**PROBLEM REQUIREMENTS:** Exactly reproduce the lines from the top of the entries below through the line containing "PdCo2, Immm, -, r2SCAN", with both ends included.

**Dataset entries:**
────────────────

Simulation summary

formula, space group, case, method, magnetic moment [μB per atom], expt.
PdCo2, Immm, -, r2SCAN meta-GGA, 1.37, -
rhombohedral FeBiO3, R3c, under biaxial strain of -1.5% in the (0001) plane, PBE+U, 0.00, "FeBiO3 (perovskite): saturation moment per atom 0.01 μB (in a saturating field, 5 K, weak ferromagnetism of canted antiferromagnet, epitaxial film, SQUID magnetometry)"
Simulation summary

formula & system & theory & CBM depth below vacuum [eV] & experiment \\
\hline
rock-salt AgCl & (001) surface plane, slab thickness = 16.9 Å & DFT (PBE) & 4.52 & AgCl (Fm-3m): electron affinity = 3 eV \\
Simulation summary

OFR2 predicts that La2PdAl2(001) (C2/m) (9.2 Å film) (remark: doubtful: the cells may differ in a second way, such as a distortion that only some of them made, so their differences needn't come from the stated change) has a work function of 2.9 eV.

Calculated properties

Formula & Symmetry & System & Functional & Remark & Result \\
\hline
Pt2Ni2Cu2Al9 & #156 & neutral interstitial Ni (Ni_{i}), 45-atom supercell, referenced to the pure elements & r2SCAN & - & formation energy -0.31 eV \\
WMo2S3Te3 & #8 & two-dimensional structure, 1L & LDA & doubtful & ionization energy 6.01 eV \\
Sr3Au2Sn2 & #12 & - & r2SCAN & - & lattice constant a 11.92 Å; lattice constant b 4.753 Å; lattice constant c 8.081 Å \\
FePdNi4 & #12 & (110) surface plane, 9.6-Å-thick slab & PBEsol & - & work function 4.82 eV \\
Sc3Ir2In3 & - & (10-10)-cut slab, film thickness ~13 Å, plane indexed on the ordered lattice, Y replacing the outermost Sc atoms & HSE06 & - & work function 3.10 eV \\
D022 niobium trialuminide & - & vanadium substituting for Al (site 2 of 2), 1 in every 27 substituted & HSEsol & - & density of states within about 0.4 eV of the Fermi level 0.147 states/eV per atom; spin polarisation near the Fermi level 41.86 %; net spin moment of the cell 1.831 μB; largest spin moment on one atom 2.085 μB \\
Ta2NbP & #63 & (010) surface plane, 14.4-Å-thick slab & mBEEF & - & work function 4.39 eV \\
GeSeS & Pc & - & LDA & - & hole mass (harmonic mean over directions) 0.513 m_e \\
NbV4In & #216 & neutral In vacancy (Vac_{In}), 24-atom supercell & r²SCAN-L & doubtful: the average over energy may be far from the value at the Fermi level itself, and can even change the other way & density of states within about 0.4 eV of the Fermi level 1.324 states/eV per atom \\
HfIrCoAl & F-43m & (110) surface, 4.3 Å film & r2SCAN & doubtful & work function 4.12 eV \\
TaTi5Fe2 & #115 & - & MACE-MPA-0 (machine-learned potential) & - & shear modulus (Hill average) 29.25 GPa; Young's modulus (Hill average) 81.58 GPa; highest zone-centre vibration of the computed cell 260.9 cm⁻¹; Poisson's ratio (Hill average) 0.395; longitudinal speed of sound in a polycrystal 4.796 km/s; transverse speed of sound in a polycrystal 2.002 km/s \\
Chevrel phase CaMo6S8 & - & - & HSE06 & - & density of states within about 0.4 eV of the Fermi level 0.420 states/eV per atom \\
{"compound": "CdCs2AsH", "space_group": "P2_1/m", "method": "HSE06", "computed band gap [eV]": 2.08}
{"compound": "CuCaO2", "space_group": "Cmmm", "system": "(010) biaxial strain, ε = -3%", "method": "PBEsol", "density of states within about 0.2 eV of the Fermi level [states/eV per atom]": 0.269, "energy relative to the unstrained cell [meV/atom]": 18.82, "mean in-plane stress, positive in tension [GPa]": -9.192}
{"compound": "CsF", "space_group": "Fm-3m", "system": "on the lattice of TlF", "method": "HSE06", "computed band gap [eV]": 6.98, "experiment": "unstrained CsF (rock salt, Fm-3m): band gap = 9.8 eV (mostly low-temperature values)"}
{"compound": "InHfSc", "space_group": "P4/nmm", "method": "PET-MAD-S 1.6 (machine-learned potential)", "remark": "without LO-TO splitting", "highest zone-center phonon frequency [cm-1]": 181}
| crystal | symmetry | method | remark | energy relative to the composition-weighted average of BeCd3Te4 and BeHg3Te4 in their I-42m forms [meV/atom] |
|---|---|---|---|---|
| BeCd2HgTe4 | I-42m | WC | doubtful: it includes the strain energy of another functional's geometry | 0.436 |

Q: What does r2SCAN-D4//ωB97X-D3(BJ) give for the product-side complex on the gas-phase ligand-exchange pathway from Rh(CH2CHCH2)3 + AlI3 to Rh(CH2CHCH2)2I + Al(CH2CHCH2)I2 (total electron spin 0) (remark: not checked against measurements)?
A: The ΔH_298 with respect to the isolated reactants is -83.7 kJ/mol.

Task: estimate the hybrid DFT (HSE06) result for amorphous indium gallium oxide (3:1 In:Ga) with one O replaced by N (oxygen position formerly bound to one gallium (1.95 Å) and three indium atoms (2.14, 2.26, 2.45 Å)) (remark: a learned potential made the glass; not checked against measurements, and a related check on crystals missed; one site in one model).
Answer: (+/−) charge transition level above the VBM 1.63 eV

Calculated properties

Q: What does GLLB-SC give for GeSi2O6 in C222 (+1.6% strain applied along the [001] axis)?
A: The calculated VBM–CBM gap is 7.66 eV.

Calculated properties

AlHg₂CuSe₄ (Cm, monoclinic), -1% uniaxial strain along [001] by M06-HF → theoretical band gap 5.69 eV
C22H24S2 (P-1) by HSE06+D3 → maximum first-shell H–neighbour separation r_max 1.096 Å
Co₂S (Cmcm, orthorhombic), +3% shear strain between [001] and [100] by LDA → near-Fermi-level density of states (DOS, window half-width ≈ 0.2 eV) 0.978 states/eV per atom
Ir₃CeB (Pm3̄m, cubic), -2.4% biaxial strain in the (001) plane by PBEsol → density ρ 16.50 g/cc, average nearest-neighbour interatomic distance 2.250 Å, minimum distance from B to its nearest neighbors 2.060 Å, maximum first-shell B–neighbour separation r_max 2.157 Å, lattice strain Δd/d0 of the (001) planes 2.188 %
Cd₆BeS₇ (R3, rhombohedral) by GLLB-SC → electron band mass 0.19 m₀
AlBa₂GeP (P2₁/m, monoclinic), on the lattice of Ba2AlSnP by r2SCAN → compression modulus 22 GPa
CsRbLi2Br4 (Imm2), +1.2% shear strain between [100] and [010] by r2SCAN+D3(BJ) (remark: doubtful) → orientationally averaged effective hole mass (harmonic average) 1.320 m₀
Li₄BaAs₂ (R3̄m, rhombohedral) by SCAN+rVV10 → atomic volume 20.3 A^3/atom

────────────────

**OUTPUT OF THE TASK:**
Simulation summary

formula, space group, case, method, magnetic moment [μB per atom], expt.
PdCo2, Immm, -, r2SCAN meta-GGA, 1.37, -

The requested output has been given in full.